• _EXERCISE_: Exactly as they stand, write out all of the entries again.

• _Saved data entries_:
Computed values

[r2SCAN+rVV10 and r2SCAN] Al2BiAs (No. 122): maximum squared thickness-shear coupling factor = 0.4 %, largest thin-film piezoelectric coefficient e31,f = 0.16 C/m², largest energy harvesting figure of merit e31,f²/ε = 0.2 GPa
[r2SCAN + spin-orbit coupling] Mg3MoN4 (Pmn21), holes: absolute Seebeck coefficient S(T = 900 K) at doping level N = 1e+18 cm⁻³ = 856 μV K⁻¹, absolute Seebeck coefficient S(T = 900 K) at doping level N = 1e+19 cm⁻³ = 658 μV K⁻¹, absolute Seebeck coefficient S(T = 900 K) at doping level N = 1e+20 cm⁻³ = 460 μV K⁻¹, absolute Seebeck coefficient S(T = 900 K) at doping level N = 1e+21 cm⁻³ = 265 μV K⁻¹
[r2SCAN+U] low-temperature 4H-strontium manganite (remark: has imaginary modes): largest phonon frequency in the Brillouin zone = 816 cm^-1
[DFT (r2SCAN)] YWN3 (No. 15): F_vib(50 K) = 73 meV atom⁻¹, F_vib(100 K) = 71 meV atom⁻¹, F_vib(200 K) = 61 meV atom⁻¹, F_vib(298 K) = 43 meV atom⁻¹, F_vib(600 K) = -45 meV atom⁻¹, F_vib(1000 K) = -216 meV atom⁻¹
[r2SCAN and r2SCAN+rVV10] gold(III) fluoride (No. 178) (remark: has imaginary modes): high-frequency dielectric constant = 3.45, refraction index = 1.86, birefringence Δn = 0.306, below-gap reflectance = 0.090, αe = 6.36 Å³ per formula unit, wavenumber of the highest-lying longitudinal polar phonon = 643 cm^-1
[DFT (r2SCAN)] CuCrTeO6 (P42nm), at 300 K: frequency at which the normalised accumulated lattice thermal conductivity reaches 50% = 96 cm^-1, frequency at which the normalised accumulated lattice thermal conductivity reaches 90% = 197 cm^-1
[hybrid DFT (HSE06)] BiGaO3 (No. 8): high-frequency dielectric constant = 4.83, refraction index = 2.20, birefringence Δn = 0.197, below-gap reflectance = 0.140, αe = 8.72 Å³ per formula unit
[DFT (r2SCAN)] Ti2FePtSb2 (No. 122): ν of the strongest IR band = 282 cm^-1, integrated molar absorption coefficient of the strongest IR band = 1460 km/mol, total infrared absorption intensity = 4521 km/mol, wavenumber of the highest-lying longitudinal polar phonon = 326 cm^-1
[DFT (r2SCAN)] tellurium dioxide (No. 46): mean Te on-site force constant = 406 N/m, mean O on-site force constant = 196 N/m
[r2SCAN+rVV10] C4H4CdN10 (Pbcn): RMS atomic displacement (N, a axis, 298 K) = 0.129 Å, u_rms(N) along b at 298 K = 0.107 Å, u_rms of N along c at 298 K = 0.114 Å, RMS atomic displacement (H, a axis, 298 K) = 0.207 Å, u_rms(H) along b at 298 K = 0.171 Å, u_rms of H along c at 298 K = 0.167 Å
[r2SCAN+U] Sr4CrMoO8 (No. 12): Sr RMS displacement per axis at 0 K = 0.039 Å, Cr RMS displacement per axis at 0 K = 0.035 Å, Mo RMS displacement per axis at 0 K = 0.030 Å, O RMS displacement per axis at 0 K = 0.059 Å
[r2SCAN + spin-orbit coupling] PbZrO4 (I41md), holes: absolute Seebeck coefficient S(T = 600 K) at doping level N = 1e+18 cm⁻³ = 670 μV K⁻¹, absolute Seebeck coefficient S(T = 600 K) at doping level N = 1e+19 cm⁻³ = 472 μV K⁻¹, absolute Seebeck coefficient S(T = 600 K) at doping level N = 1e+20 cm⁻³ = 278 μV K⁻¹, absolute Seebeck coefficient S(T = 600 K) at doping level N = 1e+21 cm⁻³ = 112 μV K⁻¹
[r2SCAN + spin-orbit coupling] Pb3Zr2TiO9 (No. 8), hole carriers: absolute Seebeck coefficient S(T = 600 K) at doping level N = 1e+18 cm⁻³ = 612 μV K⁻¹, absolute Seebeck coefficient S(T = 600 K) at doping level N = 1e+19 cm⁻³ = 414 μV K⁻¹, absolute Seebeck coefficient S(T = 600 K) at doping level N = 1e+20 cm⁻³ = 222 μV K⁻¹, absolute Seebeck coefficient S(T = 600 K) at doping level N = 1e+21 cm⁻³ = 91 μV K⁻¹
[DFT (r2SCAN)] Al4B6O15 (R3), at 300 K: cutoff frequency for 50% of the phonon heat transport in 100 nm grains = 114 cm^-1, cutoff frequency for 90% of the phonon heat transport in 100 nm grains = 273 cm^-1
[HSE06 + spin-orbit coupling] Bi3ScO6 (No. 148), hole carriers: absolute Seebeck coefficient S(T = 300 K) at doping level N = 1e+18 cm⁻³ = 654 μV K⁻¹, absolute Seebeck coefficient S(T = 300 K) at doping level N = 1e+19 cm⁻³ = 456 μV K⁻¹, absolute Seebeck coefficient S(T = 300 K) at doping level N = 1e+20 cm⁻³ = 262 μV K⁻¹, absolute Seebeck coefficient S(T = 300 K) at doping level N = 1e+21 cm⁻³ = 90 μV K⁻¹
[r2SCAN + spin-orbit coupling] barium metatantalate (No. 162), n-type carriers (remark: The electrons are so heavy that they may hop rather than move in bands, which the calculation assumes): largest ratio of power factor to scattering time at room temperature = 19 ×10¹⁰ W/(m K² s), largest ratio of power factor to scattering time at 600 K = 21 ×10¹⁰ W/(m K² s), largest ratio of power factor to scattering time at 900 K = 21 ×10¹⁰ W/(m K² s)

• _ANSWER AREA_:
Computed values

[r2SCAN+rVV10 and r2SCAN] Al2BiAs (No. 122): maximum squared thickness-shear coupling factor = 0.4 %, largest thin-film piezoelectric coefficient e31,f = 0.16 C/m², largest energy harvesting figure of merit e31,f²/ε = 0.2 GPa
[r2SCAN + spin-orbit coupling] Mg3MoN4 (Pmn21), holes: absolute Seebeck coefficient S(T = 900 K) at doping level N = 1e+18 cm⁻³ = 856 μV K⁻¹, absolute Seebeck coefficient S(T = 900 K) at doping level N = 1e+19 cm⁻³ = 658 μV K⁻¹, absolute Seebeck coefficient S(T = 900 K) at doping level N = 1e+20 cm⁻³ = 460 μV K⁻¹, absolute Seebeck coefficient S(T = 900 K) at doping level N = 1e+21 cm⁻³ = 265 μV K⁻¹
[r2SCAN+U] low-temperature 4H-strontium manganite (remark: has imaginary modes): largest phonon frequency in the Brillouin zone = 816 cm^-1
[DFT (r2SCAN)] YWN3 (No. 15): F_vib(50 K) = 73 meV atom⁻¹, F_vib(100 K) = 71 meV atom⁻¹, F_vib(200 K) = 61 meV atom⁻¹, F_vib(298 K) = 43 meV atom⁻¹, F_vib(600 K) = -45 meV atom⁻¹, F_vib(1000 K) = -216 meV atom⁻¹
[r2SCAN and r2SCAN+rVV10] gold(III) fluoride (No. 178) (remark: has imaginary modes): high-frequency dielectric constant = 3.45, refraction index = 1.86, birefringence Δn = 0.306, below-gap reflectance = 0.090, αe = 6.36 Å³ per formula unit, wavenumber of the highest-lying longitudinal polar phonon = 643 cm^-1
[DFT (r2SCAN)] CuCrTeO6 (P42nm), at 300 K: frequency at which the normalised accumulated lattice thermal conductivity reaches 50% = 96 cm^-1, frequency at which the normalised accumulated lattice thermal conductivity reaches 90% = 197 cm^-1
[hybrid DFT (HSE06)] BiGaO3 (No. 8): high-frequency dielectric constant = 4.83, refraction index = 2.20, birefringence Δn = 0.197, below-gap reflectance = 0.140, αe = 8.72 Å³ per formula unit
[DFT (r2SCAN)] Ti2FePtSb2 (No. 122): ν of the strongest IR band = 282 cm^-1, integrated molar absorption coefficient of the strongest IR band = 1460 km/mol, total infrared absorption intensity = 4521 km/mol, wavenumber of the highest-lying longitudinal polar phonon = 326 cm^-1
[DFT (r2SCAN)] tellurium dioxide (No. 46): mean Te on-site force constant = 406 N/m, mean O on-site force constant = 196 N/m
[r2SCAN+rVV10] C4H4CdN10 (Pbcn): RMS atomic displacement (N, a axis, 298 K) = 0.129 Å, u_rms(N) along b at 298 K = 0.107 Å, u_rms of N along c at 298 K = 0.114 Å, RMS atomic displacement (H, a axis, 298 K) = 0.207 Å, u_rms(H) along b at 298 K = 0.171 Å, u_rms of H along c at 298 K = 0.167 Å
[r2SCAN+U] Sr4CrMoO8 (No. 12): Sr RMS displacement per axis at 0 K = 0.039 Å, Cr RMS displacement per axis at 0 K = 0.035 Å, Mo RMS displacement per axis at 0 K = 0.030 Å, O RMS displacement per axis at 0 K = 0.059 Å
[r2SCAN + spin-orbit coupling] PbZrO4 (I41md), holes: absolute Seebeck coefficient S(T = 600 K) at doping level N = 1e+18 cm⁻³ = 670 μV K⁻¹, absolute Seebeck coefficient S(T = 600 K) at doping level N = 1e+19 cm⁻³ = 472 μV K⁻¹, absolute Seebeck coefficient S(T = 600 K) at doping level N = 1e+20 cm⁻³ = 278 μV K⁻¹, absolute Seebeck coefficient S(T = 600 K) at doping level N = 1e+21 cm⁻³ = 112 μV K⁻¹
[r2SCAN + spin-orbit coupling] Pb3Zr2TiO9 (No. 8), hole carriers: absolute Seebeck coefficient S(T = 600 K) at doping level N = 1e+18 cm⁻³ = 612 μV K⁻¹, absolute Seebeck coefficient S(T = 600 K) at doping level N = 1e+19 cm⁻³ = 414 μV K⁻¹, absolute Seebeck coefficient S(T = 600 K) at doping level N = 1e+20 cm⁻³ = 222 μV K⁻¹, absolute Seebeck coefficient S(T = 600 K) at doping level N = 1e+21 cm⁻³ = 91 μV K⁻¹
[DFT (r2SCAN)] Al4B6O15 (R3), at 300 K: cutoff frequency for 50% of the phonon heat transport in 100 nm grains = 114 cm^-1, cutoff frequency for 90% of the phonon heat transport in 100 nm grains = 273 cm^-1
[HSE06 + spin-orbit coupling] Bi3ScO6 (No. 148), hole carriers: absolute Seebeck coefficient S(T = 300 K) at doping level N = 1e+18 cm⁻³ = 654 μV K⁻¹, absolute Seebeck coefficient S(T = 300 K) at doping level N = 1e+19 cm⁻³ = 456 μV K⁻¹, absolute Seebeck coefficient S(T = 300 K) at doping level N = 1e+20 cm⁻³ = 262 μV K⁻¹, absolute Seebeck coefficient S(T = 300 K) at doping level N = 1e+21 cm⁻³ = 90 μV K⁻¹
[r2SCAN + spin-orbit coupling] barium metatantalate (No. 162), n-type carriers (remark: The electrons are so heavy that they may hop rather than move in bands, which the calculation assumes): largest ratio of power factor to scattering time at room temperature = 19 ×10¹⁰ W/(m K² s), largest ratio of power factor to scattering time at 600 K = 21 ×10¹⁰ W/(m K² s), largest ratio of power factor to scattering time at 900 K = 21 ×10¹⁰ W/(m K² s)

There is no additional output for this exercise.